_PROBLEM DESCRIPTION_: Of all the lines in the entries below, give again exactly those starting at the line containing "3. Mo3S4 (R-3), at" and ending at the line containing "4. LaY2RhPd2Al3 (Amm2, #38): mBEEF", both ends included, and no others.

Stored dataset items
================

1. RuPd4PtSi3 (Amm2, #38): N12 average volume per atom 14 Å³ per atom
2. CaCr2S4 (P2/m), spins parallel: GW (G₀W₀@r2SCAN) (remark: doubtful) theoretical E_gap 1.8 eV
3. Mo3S4 (R-3), at 9 GPa: HSE06 theoretical E_gap 0.0 eV [lab value: Mo3S4 (Mo6PbS8 type, R-3) at ambient pressure: band gap 0 eV (a metal, no gap)]
4. LaY2RhPd2Al3 (Amm2, #38): mBEEF electronic density of states near the Fermi level (within about 0.2 eV) 0.648 states/eV per atom
5. Au3Cu7 (C2/m, #12), uniaxially strained by -1.2% along [100]: r²SCAN average volume per atom 13 Å³ per atom
6. BaFeSbO6 (P312, #149), moments aligned ferromagnetically: WC maximum spin magnetic moment on a single atom 2.289 μ_B
7. Ru4AgRh3Co6 (Pm, #6): SevenNet-l3i5 (machine-learned potential) formation enthalpy 0.2 eV per atom
8. Cs6OSe2 (P-3m1), on the lattice of Rb6OSe2: r2SCAN0 theoretical E_gap 4.2 eV
9. Rh2AgGe (P4/mmm), P4/mmm order with 67% unlike pairs: r²SCAN average volume per atom 15 Å³ per atom
10. ScPd2Sb (Fm-3m, #225): sX-LDA theoretical E_gap 0.0 eV
11. ordered In0.75Ga0.25Sn (Cmmm, #65): r²SCAN average volume per atom 26 Å³ per atom
12. WTi5Al2 (P-4m2): PET-OMat-S (machine-learned potential) lowest optical-branch frequency at the BZ center (negative for an imaginary mode) 94.87 cm-1
13. As2S3 (P21/m): SOGGA theoretical direct band gap 0.849 eV [lab value: As2S3 (phase not stated): smallest direct gap 2.8 eV (single crystal, absorption)]
14. HfPdCu (I4mm): PBEsol+SOC electronic density of states near the Fermi level (within about 0.2 eV) 0.408 states/eV per atom
15. PdPt4 (C2/m, #12), at p = 12 GPa: r²SCAN average volume per atom 15 Å³ per atom
16. Mn2HgS2Te (I-4m2, #119): PET-OMat-S (machine-learned potential) (remark: not the ground state) average volume per atom 27 Å³ per atom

================

_EXERCISE SOLUTION_:
3. Mo3S4 (R-3), at 9 GPa: HSE06 theoretical E_gap 0.0 eV [lab value: Mo3S4 (Mo6PbS8 type, R-3) at ambient pressure: band gap 0 eV (a metal, no gap)]
4. LaY2RhPd2Al3 (Amm2, #38): mBEEF electronic density of states near the Fermi level (within about 0.2 eV) 0.648 states/eV per atom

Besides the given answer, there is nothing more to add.